EXERCISE OBJECTIVE: The entries below are to be duplicated exactly, with nothing left out.

DATASET RECORDS:

Within r2SCAN+rVV10, Cd2HgSeS2 (space group Cmc2_1, No. 36) is found to have a lattice contribution to the thermal conductivity at room temperature, maximized over direction (Boltzmann equation, r2SCAN functional) of 1.15 W/m·K.
Within r2SCAN meta-GGA, Al2Te3 (space group Cc) is found to have a lattice contribution to the thermal conductivity at room temperature, maximized over direction (Boltzmann equation, r2SCAN functional) of 4.25 W/m·K.
Within r2SCAN+rVV10, ZrGeTe4 (space group Cmc2_1, No. 36) is found to have a lattice contribution to the thermal conductivity at room temperature, maximized over direction (Boltzmann equation, r2SCAN functional) of 7.42 W/m·K.
Within r2SCAN+rVV10, AlCuTeS (space group Cc, No. 9) is found to have a lattice contribution to the thermal conductivity at room temperature, maximized over direction (Boltzmann equation, r2SCAN functional) of 8.68 W/m·K.
Within r2SCAN meta-GGA, Ga2O3 (space group Pbcn) is found to have a lattice contribution to the thermal conductivity at room temperature, maximized over direction (Boltzmann equation, r2SCAN functional) of 10.11 W/m·K.
In2SrSe4 (space group Fddd, No. 70) was studied in r2SCAN+rVV10, where its lattice contribution to the thermal conductivity at room temperature, maximized over direction (Boltzmann equation, r2SCAN functional) equals 1.71 W/m·K.
Within r2SCAN meta-GGA, scheelite-type NdAsO4 is found to have a lattice contribution to the thermal conductivity at room temperature, maximized over direction (Boltzmann equation, r2SCAN functional) of 9.42 W/m·K.
Within r2SCAN+rVV10, GaCdSbS (space group Pmn2_1, No. 31) (temperature: 300) is found to have a lattice contribution to the thermal conductivity at room temperature, maximized over direction (Boltzmann equation, r2SCAN functional) of 10.65 W/m·K, a Tr(κ_L)/3 of the isotopically pure material at room temperature (BTE, r2SCAN functional) of 9.13 W/m·K, a Γ_4ph/Γ_total of heat-carrying phonons at room temperature (r2SCAN, BTE) of 16.8 %, a MFP below which phonons contribute 50% of κ_lat at room temperature (r²SCAN, BTE) of 186.4 nm, an aa component of the lattice thermal conductivity tensor at room temperature (BTE with r2SCAN force constants) of 10.65 W/m·K and a lattice thermal cond. κ_latt ∥ b (T = 300 K, r2SCAN, Boltzmann eq.) of 7.51 W/m·K.
cubic ZnS was studied in r2SCAN meta-GGA, where its lattice contribution to the thermal conductivity at room temperature, maximized over direction (Boltzmann equation, r2SCAN functional) equals 36.06 W/m·K and its increase in κ_L from natural abundance to isotopically pure at room temperature in r2SCAN equals 12.53 %.
SrAs2O6 (space group P-31m, No. 162) was studied in r2SCAN meta-GGA, where its lattice contribution to the thermal conductivity at room temperature, maximized over direction (Boltzmann equation, r2SCAN functional) equals 16.30 W/m·K.
tetragonal GaAgS2 was studied in r2SCAN meta-GGA, where its lattice contribution to the thermal conductivity at room temperature, maximized over direction (Boltzmann equation, r2SCAN functional) equals 1.10 W/m·K.
orthorhombic inverse perovskite Ca3GeO (space group Pnma, No. 62) was studied in r2SCAN meta-GGA, where its lattice contribution to the thermal conductivity at room temperature, maximized over direction (Boltzmann equation, r2SCAN functional) equals 2.98 W/m·K.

YOUR RESPONSE:
Within r2SCAN+rVV10, Cd2HgSeS2 (space group Cmc2_1, No. 36) is found to have a lattice contribution to the thermal conductivity at room temperature, maximized over direction (Boltzmann equation, r2SCAN functional) of 1.15 W/m·K.
Within r2SCAN meta-GGA, Al2Te3 (space group Cc) is found to have a lattice contribution to the thermal conductivity at room temperature, maximized over direction (Boltzmann equation, r2SCAN functional) of 4.25 W/m·K.
Within r2SCAN+rVV10, ZrGeTe4 (space group Cmc2_1, No. 36) is found to have a lattice contribution to the thermal conductivity at room temperature, maximized over direction (Boltzmann equation, r2SCAN functional) of 7.42 W/m·K.
Within r2SCAN+rVV10, AlCuTeS (space group Cc, No. 9) is found to have a lattice contribution to the thermal conductivity at room temperature, maximized over direction (Boltzmann equation, r2SCAN functional) of 8.68 W/m·K.
Within r2SCAN meta-GGA, Ga2O3 (space group Pbcn) is found to have a lattice contribution to the thermal conductivity at room temperature, maximized over direction (Boltzmann equation, r2SCAN functional) of 10.11 W/m·K.
In2SrSe4 (space group Fddd, No. 70) was studied in r2SCAN+rVV10, where its lattice contribution to the thermal conductivity at room temperature, maximized over direction (Boltzmann equation, r2SCAN functional) equals 1.71 W/m·K.
Within r2SCAN meta-GGA, scheelite-type NdAsO4 is found to have a lattice contribution to the thermal conductivity at room temperature, maximized over direction (Boltzmann equation, r2SCAN functional) of 9.42 W/m·K.
Within r2SCAN+rVV10, GaCdSbS (space group Pmn2_1, No. 31) (temperature: 300) is found to have a lattice contribution to the thermal conductivity at room temperature, maximized over direction (Boltzmann equation, r2SCAN functional) of 10.65 W/m·K, a Tr(κ_L)/3 of the isotopically pure material at room temperature (BTE, r2SCAN functional) of 9.13 W/m·K, a Γ_4ph/Γ_total of heat-carrying phonons at room temperature (r2SCAN, BTE) of 16.8 %, a MFP below which phonons contribute 50% of κ_lat at room temperature (r²SCAN, BTE) of 186.4 nm, an aa component of the lattice thermal conductivity tensor at room temperature (BTE with r2SCAN force constants) of 10.65 W/m·K and a lattice thermal cond. κ_latt ∥ b (T = 300 K, r2SCAN, Boltzmann eq.) of 7.51 W/m·K.
cubic ZnS was studied in r2SCAN meta-GGA, where its lattice contribution to the thermal conductivity at room temperature, maximized over direction (Boltzmann equation, r2SCAN functional) equals 36.06 W/m·K and its increase in κ_L from natural abundance to isotopically pure at room temperature in r2SCAN equals 12.53 %.
SrAs2O6 (space group P-31m, No. 162) was studied in r2SCAN meta-GGA, where its lattice contribution to the thermal conductivity at room temperature, maximized over direction (Boltzmann equation, r2SCAN functional) equals 16.30 W/m·K.
tetragonal GaAgS2 was studied in r2SCAN meta-GGA, where its lattice contribution to the thermal conductivity at room temperature, maximized over direction (Boltzmann equation, r2SCAN functional) equals 1.10 W/m·K.
orthorhombic inverse perovskite Ca3GeO (space group Pnma, No. 62) was studied in r2SCAN meta-GGA, where its lattice contribution to the thermal conductivity at room temperature, maximized over direction (Boltzmann equation, r2SCAN functional) equals 2.98 W/m·K.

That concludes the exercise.